What you should do: From the records below, copy the lines that include "PBEsol".

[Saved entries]

Relaxed structures: BaSrGa4O8

One point defect at a time was put into BaSrGa4O8: O vacancy (site 1 of 3); Ga vacancy; Cu interstitial. The perfect cell has 28 atoms. Its lattice was held, and the atoms relaxed.

BaSrGa4O8 (Imm2), relaxed in r2SCAN:
{"group": "Imm2", "cell": {"a": 8.447, "b": 9.283, "c": 5.237}, "sites": [["Ba", "2a", 0, 0, 0.9955], ["Ga", "8e", 0.2068, 0.3324, 0.0344], ["O", "4c", 0.2025, 0, 0.4138], ["O", "4d", 0, 0.3223, 0.9257], ["O", "8e", 0.2131, 0.3319, 0.386], ["Sr", "2b", 0, 0.5, 0.5602]]}

BaSrGa4O8 (Imm2), relaxed in PBEsol:
{"group": "Imm2", "cell": {"a": 8.399, "b": 9.239, "c": 5.239}, "sites": [["Ba", "2a", 0, 0, 0.9972], ["Ga", "8e", 0.2076, 0.3323, 0.0352], ["O", "4c", 0.2004, 0, 0.4104], ["O", "4d", 0, 0.3201, 0.9218], ["O", "8e", 0.2129, 0.3343, 0.3876], ["Sr", "2b", 0, 0.5, 0.5635]]}

BaSrGa4O8 (Imm2), relaxed in r2SCAN+D3(BJ)-ATM:
{"group": "Imm2", "cell": {"a": 8.416, "b": 9.265, "c": 5.222}, "sites": [["Ba", "2a", 0, 0, 0.9933], ["Ga", "8e", 0.2072, 0.3326, 0.0345], ["O", "4c", 0.201, 0, 0.4142], ["O", "4d", 0, 0.3224, 0.9249], ["O", "8e", 0.2129, 0.3323, 0.3868], ["Sr", "2b", 0, 0.5, 0.5599]]}

A neutral O vacancy (site 1 of 3) in BaSrGa4O8 (Imm2), 28-atom cell, relaxed in r2SCAN:
27
Lattice="-4.2235 4.6413 2.6187 4.2235 4.6413 2.6187 4.2235 4.6413 -7.8562" pbc="T T T"
O 5.96 7.514 -5.815
O 2.429 7.762 -5.841
O 2.561 4.693 -5.685
Ga 1.762 6.24 -5.039
Sr 4.29 9.257 -4.933
O 1.892 3.119 -3.214
O 1.8 6.386 -3.196
O 4.232 10.953 -3.011
O 4.251 7.672 -2.934
Ba 4.191 4.778 -2.527
Ga 6.033 7.757 -2.457
Ga 2.471 10.586 -2.455
Sr 0.017 4.651 -2.365
Ga 2.462 7.987 -2.449
O 2.398 7.73 -0.588
O 2.429 10.843 -0.593
O -0.011 2.985 -0.454
O 0 6.147 -0.389
O 2.568 4.595 -0.282
Ga 1.703 3.014 0.202
Ga -1.734 6.197 0.186
Ga 1.735 6.202 0.167
O -1.799 6.166 2.029
O 1.793 6.209 2.02
O 1.638 9.29 2.237
Ba 4.104 4.546 2.294
Ga 2.487 7.734 2.79

A neutral O vacancy (site 1 of 3) in BaSrGa4O8 (Imm2), 28-atom cell, relaxed in PBEsol:
27
Lattice="-4.1993 4.6195 2.6194 4.1993 4.6195 2.6194 4.1993 4.6195 -7.8582" pbc="T T T"
O 5.905 7.5 -5.814
O 2.438 7.748 -5.84
O 2.561 4.68 -5.719
Ga 1.763 6.221 -5.043
Sr 4.271 9.218 -4.903
O 1.931 3.132 -3.2
O 1.79 6.342 -3.192
O 4.208 10.938 -3.031
O 4.229 7.63 -2.899
Ba 4.173 4.796 -2.501
Ga 2.451 10.549 -2.458
Sr 0.019 4.606 -2.392
Ga 6.026 7.73 -2.45
Ga 2.425 7.961 -2.447
O 2.323 7.729 -0.575
O 2.412 10.774 -0.586
O -0.013 2.923 -0.513
O -0.005 6.01 -0.409
O 2.594 4.575 -0.271
Ga 1.687 3.002 0.199
Ga -1.722 6.16 0.199
Ga 1.715 6.168 0.172
O -1.773 6.124 2.046
O 1.766 6.167 2.029
Ba 4.081 4.532 2.23
O 1.576 9.247 2.262
Ga 2.474 7.699 2.787

A neutral O vacancy (site 1 of 3) in BaSrGa4O8 (Imm2), 28-atom cell, relaxed in r2SCAN+D3(BJ)-ATM:
27
Lattice="-4.208 4.6323 2.6108 4.208 4.6323 2.6108 4.208 4.6323 -7.8325" pbc="T T T"
O 5.935 7.502 -5.794
O 2.421 7.749 -5.82
O 2.57 4.684 -5.663
Ga 1.758 6.226 -5.023
Sr 4.272 9.239 -4.921
O 1.883 3.116 -3.201
O 1.789 6.372 -3.182
O 4.217 10.93 -3.007
O 4.235 7.66 -2.928
Ba 4.176 4.766 -2.529
Ga 6.014 7.743 -2.45
Ga 2.457 10.563 -2.451
Sr 0.018 4.641 -2.36
Ga 2.447 7.975 -2.444
O 2.386 7.721 -0.583
O 2.421 10.819 -0.591
O -0.011 2.978 -0.458
O -0.002 6.133 -0.389
O 2.566 4.586 -0.285
Ga 1.699 3.011 0.202
Ga -1.733 6.183 0.186
Ga 1.732 6.189 0.165
O -1.794 6.149 2.028
O 1.785 6.192 2.016
O 1.621 9.271 2.231
Ba 4.095 4.54 2.295
Ga 2.474 7.72 2.78

A neutral Ga vacancy in BaSrGa4O8 (Imm2), 28-atom cell, spin-polarized, relaxed in r2SCAN:
27
Lattice="-4.2235 4.6413 2.6187 4.2235 4.6413 2.6187 4.2235 4.6413 -7.8562" pbc="T T T"
O 2.398 7.712 -5.884
O 5.999 7.671 -5.775
O 2.528 4.627 -5.711
Ga 1.755 6.186 -5.097
Sr 4.185 9.258 -4.964
O 1.813 3.075 -3.235
O 1.841 6.192 -3.249
O 1.733 9.253 -3.079
O 4.257 7.576 -3.044
O 4.225 10.9 -3.029
Ga 2.518 7.698 -2.477
Ga 5.99 7.717 -2.468
Ga 2.501 10.79 -2.417
Sr 0.158 4.745 -2.184
O 2.449 7.999 -0.641
O 2.494 10.819 -0.57
O -0.029 3.073 -0.369
O 2.58 4.532 -0.447
O -0.067 6.493 -0.366
Ba 0.069 9.233 0.002
Ga -1.815 6.196 0.231
Ga 1.688 3.073 0.257
O 1.772 6.106 2.104
O -1.882 6.19 2.058
O 1.668 9.292 2.199
Ba 4.127 4.64 2.461
Ga 2.421 7.693 2.733

A neutral Ga vacancy in BaSrGa4O8 (Imm2), 28-atom cell, spin-polarized, relaxed in PBEsol:
27
Lattice="-4.1993 4.6195 2.6194 4.1993 4.6195 2.6194 4.1993 4.6195 -7.8582" pbc="T T T"
O 2.42 7.687 -5.869
O 5.947 7.658 -5.78
O 2.511 4.604 -5.742
Ga 1.755 6.164 -5.081
Sr 4.153 9.204 -4.912
O 1.811 3.068 -3.232
O 1.828 6.146 -3.233
O 1.751 9.21 -3.174
O 4.224 7.517 -3.031
O 4.208 10.907 -3.047
Ga 5.96 7.67 -2.468
Ga 2.481 7.666 -2.438
Ga 2.474 10.741 -2.442
Sr 0.145 4.72 -2.177
O 2.387 8.041 -0.638
O 2.48 10.746 -0.588
O 2.549 4.53 -0.474
O -0.024 3.001 -0.424
O -0.075 6.492 -0.415
Ba 0.052 9.171 0.067
Ga 1.688 3.073 0.243
Ga -1.779 6.157 0.242
O -1.848 6.142 2.072
O 1.77 6.04 2.161
O 1.641 9.237 2.22
Ba 4.113 4.615 2.439
Ga 2.422 7.646 2.75

A neutral Ga vacancy in BaSrGa4O8 (Imm2), 28-atom cell, spin-polarized, relaxed in r2SCAN+D3(BJ)-ATM:
27
Lattice="-4.208 4.6323 2.6108 4.208 4.6323 2.6108 4.208 4.6323 -7.8325" pbc="T T T"
O 2.382 7.702 -5.874
O 5.971 7.656 -5.751
O 2.528 4.621 -5.7
Ga 1.749 6.175 -5.084
Sr 4.167 9.238 -4.952
O 1.817 3.078 -3.219
O 1.835 6.176 -3.238
O 1.709 9.23 -3.055
O 4.241 7.562 -3.033
O 4.207 10.874 -3.025
Ga 2.504 7.68 -2.459
Ga 5.973 7.706 -2.458
Ga 2.488 10.766 -2.407
Sr 0.16 4.733 -2.175
O 2.443 7.973 -0.624
O 2.491 10.796 -0.561
O -0.031 3.056 -0.372
O 2.575 4.531 -0.433
O -0.046 6.472 -0.355
Ba 0.07 9.219 -0.011
Ga -1.797 6.187 0.231
Ga 1.681 3.068 0.26
O 1.75 6.096 2.072
O -1.87 6.179 2.057
O 1.658 9.282 2.187
Ba 4.111 4.636 2.44
Ga 2.401 7.677 2.711

A neutral Cu interstitial in BaSrGa4O8 (Imm2), 28-atom cell, relaxed in r2SCAN:
29
Lattice="-4.2235 4.6413 2.6187 4.2235 4.6413 2.6187 4.2235 4.6413 -7.8562" pbc="T T T"
O 2.429 7.698 -5.777
O 6.156 7.698 -5.777
O 2.627 4.579 -5.587
Ba 0.069 9.252 -5.073
Ga 1.764 6.143 -5.05
Sr 4.292 9.221 -4.994
O 1.795 3.065 -3.233
O 1.814 6.165 -3.214
O 4.292 7.511 -3.16
O 4.292 10.776 -3.084
O 1.735 9.22 -2.968
Ga 2.606 7.637 -2.452
Ga 5.979 7.637 -2.452
Ga 2.597 10.784 -2.431
Sr 0.069 4.617 -2.228
Ba 0.069 9.234 -0.768
O 2.566 7.706 -0.614
O 2.547 10.807 -0.595
O 2.455 4.643 -0.486
O 0.069 6.412 -0.406
O 0.069 2.966 -0.286
Ga 1.822 3.026 0.244
Ga -1.653 6.269 0.226
Ga 1.791 6.269 0.226
O -1.751 6.145 2.057
O 1.889 6.145 2.057
O 1.906 9.284 2.132
Cu 0.069 9.281 2.235
Ga 2.539 7.668 2.863

A neutral Cu interstitial in BaSrGa4O8 (Imm2), 28-atom cell, relaxed in PBEsol:
29
Lattice="-4.1993 4.6195 2.6194 4.1993 4.6195 2.6194 4.1993 4.6195 -7.8582" pbc="T T T"
O 2.412 7.687 -5.763
O 6.124 7.687 -5.763
O 2.643 4.557 -5.596
Ba 0.068 9.21 -5.087
Ga 1.759 6.112 -5.045
Sr 4.268 9.176 -4.981
O 1.779 3.073 -3.227
O 1.803 6.109 -3.204
O 4.268 7.461 -3.184
O 4.268 10.742 -3.11
O 1.693 9.176 -2.977
Ga 2.584 7.597 -2.451
Ga 5.951 7.597 -2.451
Ga 2.577 10.732 -2.426
Sr 0.068 4.593 -2.215
Ba 0.068 9.192 -0.782
O 2.557 7.692 -0.608
O 2.534 10.729 -0.585
O 2.448 4.622 -0.497
O 0.068 6.398 -0.432
O 0.068 2.923 -0.311
Ga -1.646 6.25 0.235
Ga 1.783 6.25 0.235
Ga 1.815 3.007 0.258
O -1.734 6.097 2.069
O 1.871 6.097 2.069
O 1.888 9.241 2.122
Cu 0.068 9.244 2.221
Ga 2.521 7.627 2.877

A neutral Cu interstitial in BaSrGa4O8 (Imm2), 28-atom cell, relaxed in r2SCAN+D3(BJ)-ATM:
29
Lattice="-4.208 4.6323 2.6108 4.208 4.6323 2.6108 4.208 4.6323 -7.8325" pbc="T T T"
O 2.418 7.688 -5.755
O 6.136 7.688 -5.755
O 2.623 4.571 -5.57
Ba 0.069 9.238 -5.059
Ga 1.758 6.131 -5.033
Sr 4.277 9.2 -4.983
O 1.781 3.062 -3.22
O 1.802 6.152 -3.199
O 4.277 7.489 -3.158
O 4.277 10.752 -3.081
O 1.723 9.203 -2.959
Ga 2.595 7.623 -2.445
Ga 5.959 7.623 -2.445
Ga 2.587 10.763 -2.422
Sr 0.069 4.608 -2.213
Ba 0.069 9.218 -0.756
O 2.564 7.695 -0.609
O 2.544 10.784 -0.589
O 2.439 4.634 -0.501
O 0.069 6.412 -0.407
O 0.069 2.951 -0.282
Ga 1.821 3.02 0.244
Ga -1.651 6.257 0.224
Ga 1.788 6.257 0.224
O -1.745 6.126 2.053
O 1.882 6.126 2.053
O 1.906 9.266 2.11
Cu 0.069 9.258 2.232
Ga 2.524 7.652 2.855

Task solution:
BaSrGa4O8 (Imm2), relaxed in PBEsol:
A neutral O vacancy (site 1 of 3) in BaSrGa4O8 (Imm2), 28-atom cell, relaxed in PBEsol:
A neutral Ga vacancy in BaSrGa4O8 (Imm2), 28-atom cell, spin-polarized, relaxed in PBEsol:
A neutral Cu interstitial in BaSrGa4O8 (Imm2), 28-atom cell, relaxed in PBEsol:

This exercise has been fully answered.